> **YOUR TASK**:
Your response should consist of every line below, reproduced without alteration.
########################################
Computed values

Within CCSD(T)//PBE0-D3(BJ), the gas-phase reaction SnPhCl3 → SnCl3 + Ph (remark: not checked against measurements) is found to have a bond dissociation enthalpy at 298 K of 326.4 kJ/mol.

Within r²SCAN, B on C's site next to B on Si's site in 3C-SiC (F-43m) (in its lowest form at each charge) (remark: not checked against measurements) is found to have a lowest principal value of the elastic dipole (positive if it expands the crystal) (charge -1, Fermi level at the valence band top) of -2.8 eV, a middle principal value of the elastic dipole (positive if it expands the crystal) (charge -1, Fermi level at the valence band top) of -0.7 eV and a highest principal value of the elastic dipole (positive if it expands the crystal) (charge -1, Fermi level at the valence band top) of -0.7 eV.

Simulation summary

Calculations on Mg3Cd3Te2Se4 in P-4m2, #115 with r2SCAN+rVV10 yield a heat of formation of -0.9 eV per atom. With r²SCAN, we obtain for LiB6C in Amm2, #38 a heat of formation of -0.2 eV per atom. With r2SCAN+U, we obtain for NiSeO3 in Pnma a heat of formation of -1.1 eV per atom. As measured, NiSeO3 (phase not stated) has a formation enthalpy of -135.6 kcal/mol, or -1.176 eV/atom (298 K). With r2SCAN+U, we obtain for Ni7Ga2O10 in P-1, #2 a heat of formation of -1.4 eV per atom. Calculations on Sr2PtBi in Fm-3m with r2SCAN+rVV10 yield a heat of formation of -0.8 eV per atom. Calculations on Sc2Ti2N4H in Fd-3m, #227 with r²SCAN yield a heat of formation of -1.6 eV per atom. Calculations on Y2ZrRu2Ag2 in I4/mmm, #139 with r²SCAN yield a heat of formation of -0.4 eV per atom. Calculations on SrCa6Zn8Os(CO3)16 in R-3, #148 with r²SCAN yield a heat of formation of -1.9 eV per atom. With r²SCAN, we obtain for K2Zn2ZrS5 in C2/m, #12 a heat of formation of -1.4 eV per atom. Calculations on Tb3Mg2B4 in P-3m1, #164 with r2SCAN+rVV10 yield a heat of formation of -0.4 eV per atom. Calculations on VP2O7 in P21/c with r2SCAN+U yield a heat of formation of -2.5 eV per atom. Calculations on ScTiW2 in P4/nmm with r²SCAN yield a heat of formation of 0.0 eV per atom. With r²SCAN, we obtain for BiTcO5 in P-1, #2 a heat of formation of -1.4 eV per atom. Calculations on Rb4Ta5W10N20 in Amm2, #38 with r2SCAN+rVV10 yield a heat of formation of -0.8 eV per atom. With HSE, we obtain for Ta2O5 in Pmmn a heat of formation of -2.9 eV per atom. In the lab, Ta2O5 (phase not stated) shows a formation enthalpy of -2090 kJ/mol (298 K). Calculations on Cu2ScInO4 in P2/m, #10 with HSE yield a heat of formation of -1.9 eV per atom.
########################################
> **ANSWER BOX**:
Computed values

Within CCSD(T)//PBE0-D3(BJ), the gas-phase reaction SnPhCl3 → SnCl3 + Ph (remark: not checked against measurements) is found to have a bond dissociation enthalpy at 298 K of 326.4 kJ/mol.

Within r²SCAN, B on C's site next to B on Si's site in 3C-SiC (F-43m) (in its lowest form at each charge) (remark: not checked against measurements) is found to have a lowest principal value of the elastic dipole (positive if it expands the crystal) (charge -1, Fermi level at the valence band top) of -2.8 eV, a middle principal value of the elastic dipole (positive if it expands the crystal) (charge -1, Fermi level at the valence band top) of -0.7 eV and a highest principal value of the elastic dipole (positive if it expands the crystal) (charge -1, Fermi level at the valence band top) of -0.7 eV.

Simulation summary

Calculations on Mg3Cd3Te2Se4 in P-4m2, #115 with r2SCAN+rVV10 yield a heat of formation of -0.9 eV per atom. With r²SCAN, we obtain for LiB6C in Amm2, #38 a heat of formation of -0.2 eV per atom. With r2SCAN+U, we obtain for NiSeO3 in Pnma a heat of formation of -1.1 eV per atom. As measured, NiSeO3 (phase not stated) has a formation enthalpy of -135.6 kcal/mol, or -1.176 eV/atom (298 K). With r2SCAN+U, we obtain for Ni7Ga2O10 in P-1, #2 a heat of formation of -1.4 eV per atom. Calculations on Sr2PtBi in Fm-3m with r2SCAN+rVV10 yield a heat of formation of -0.8 eV per atom. Calculations on Sc2Ti2N4H in Fd-3m, #227 with r²SCAN yield a heat of formation of -1.6 eV per atom. Calculations on Y2ZrRu2Ag2 in I4/mmm, #139 with r²SCAN yield a heat of formation of -0.4 eV per atom. Calculations on SrCa6Zn8Os(CO3)16 in R-3, #148 with r²SCAN yield a heat of formation of -1.9 eV per atom. With r²SCAN, we obtain for K2Zn2ZrS5 in C2/m, #12 a heat of formation of -1.4 eV per atom. Calculations on Tb3Mg2B4 in P-3m1, #164 with r2SCAN+rVV10 yield a heat of formation of -0.4 eV per atom. Calculations on VP2O7 in P21/c with r2SCAN+U yield a heat of formation of -2.5 eV per atom. Calculations on ScTiW2 in P4/nmm with r²SCAN yield a heat of formation of 0.0 eV per atom. With r²SCAN, we obtain for BiTcO5 in P-1, #2 a heat of formation of -1.4 eV per atom. Calculations on Rb4Ta5W10N20 in Amm2, #38 with r2SCAN+rVV10 yield a heat of formation of -0.8 eV per atom. With HSE, we obtain for Ta2O5 in Pmmn a heat of formation of -2.9 eV per atom. In the lab, Ta2O5 (phase not stated) shows a formation enthalpy of -2090 kJ/mol (298 K). Calculations on Cu2ScInO4 in P2/m, #10 with HSE yield a heat of formation of -1.9 eV per atom.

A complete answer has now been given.